WORK REQUIRED
Could you reproduce, exactly and alone, the lines running from the one with "Pmmn Cu3Al(021) on" to the end of the data below?

[Dataset entries]
Estimated by a model fitted to DFT

crystal	theory	remark	result
Co (0001) (P63/mmc) with a LaTe (100) (Fm-3m) overlayer	surrogate r²SCAN+rVV10	-	work of separation per unit area 1.99 J/m2
Yb (111) (Fm-3m) with a Pd5B2 (100) (C2/c) overlayer	surrogate r²SCAN+rVV10	-	work of separation per unit area 3.11 J/m2
YPt3 (111) (Pm-3m) with a Ru (0001) (P63/mmc) overlayer	surrogate r²SCAN+rVV10	-	work of separation per unit area 4.05 J/m2
CuBS2 (101) (I-42d) with a BaSiO3 (001) (P212121) overlayer	surrogate r²SCAN+rVV10	-	work of separation per unit area 0.89 J/m2
Si3N4 (10-10) (P31c) with a CaSnO3 (001) (Pnma) overlayer	surrogate r²SCAN+rVV10	-	work of separation per unit area 3.03 J/m2
F-43m GaP(110) on R-3c LaAlO3(01-12)	surrogate r²SCAN+rVV10	-	work of separation per unit area 0.83 J/m2
BAs (110) (F-43m) with a Sr2NBr (10-14) (R-3m) overlayer	surrogate r²SCAN+rVV10	-	work of separation per unit area 0.53 J/m2
MnAl (201) (P4/mmm) with a V2AlC (0001) (P63/mmc) overlayer	surrogate r²SCAN+rVV10	-	work of separation per unit area 4.38 J/m2
Ga (010) on top of anti-CdI2-type Ta2C (01−11)	surrogate r²SCAN+rVV10	this method has passed no lab check, and failed one on pairs that react	interface separation energy 2.7 J/m2
ZrTe (11-20) (P-6m2) with a Co (100) (Fm-3m) overlayer	surrogate r²SCAN+rVV10	-	work of separation per unit area 2.53 J/m2
La2O3 (0001) (P-3m1) with a CuBS2 (110) (I-42d) overlayer	surrogate r²SCAN+rVV10	-	work of separation per unit area 0.83 J/m2
YCu5 (0001) (P6/mmm) with a HfSiS (001) (P4/nmm) overlayer	surrogate r²SCAN+rVV10	-	work of separation per unit area 1.71 J/m2
Pd(001) on AlN(11−20) (wurtzite structure)	surrogate r²SCAN+rVV10	this method failed its lab check	interface separation energy 2.46 J/m2
I4/m Ga2Te5(100) on R-3m RbLuSe2(0001)	surrogate r²SCAN+rVV10	-	work of separation per unit area 0.34 J/m2
Pmmn Cu3Al(021) on P-3m1 La2O2S(0001)	surrogate r²SCAN+rVV10	this method failed a lab check: work of separation	work of separation per unit area 1.06 J/m2
BaZnOS (011) (Cmcm) with a Ni (100) (Fm-3m) overlayer	surrogate r²SCAN+rVV10	this method failed a lab check: work of separation	work of separation per unit area 1.63 J/m2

PROBLEM SOLUTION
Pmmn Cu3Al(021) on P-3m1 La2O2S(0001)	surrogate r²SCAN+rVV10	this method failed a lab check: work of separation	work of separation per unit area 1.06 J/m2
BaZnOS (011) (Cmcm) with a Ni (100) (Fm-3m) overlayer	surrogate r²SCAN+rVV10	this method failed a lab check: work of separation	work of separation per unit area 1.63 J/m2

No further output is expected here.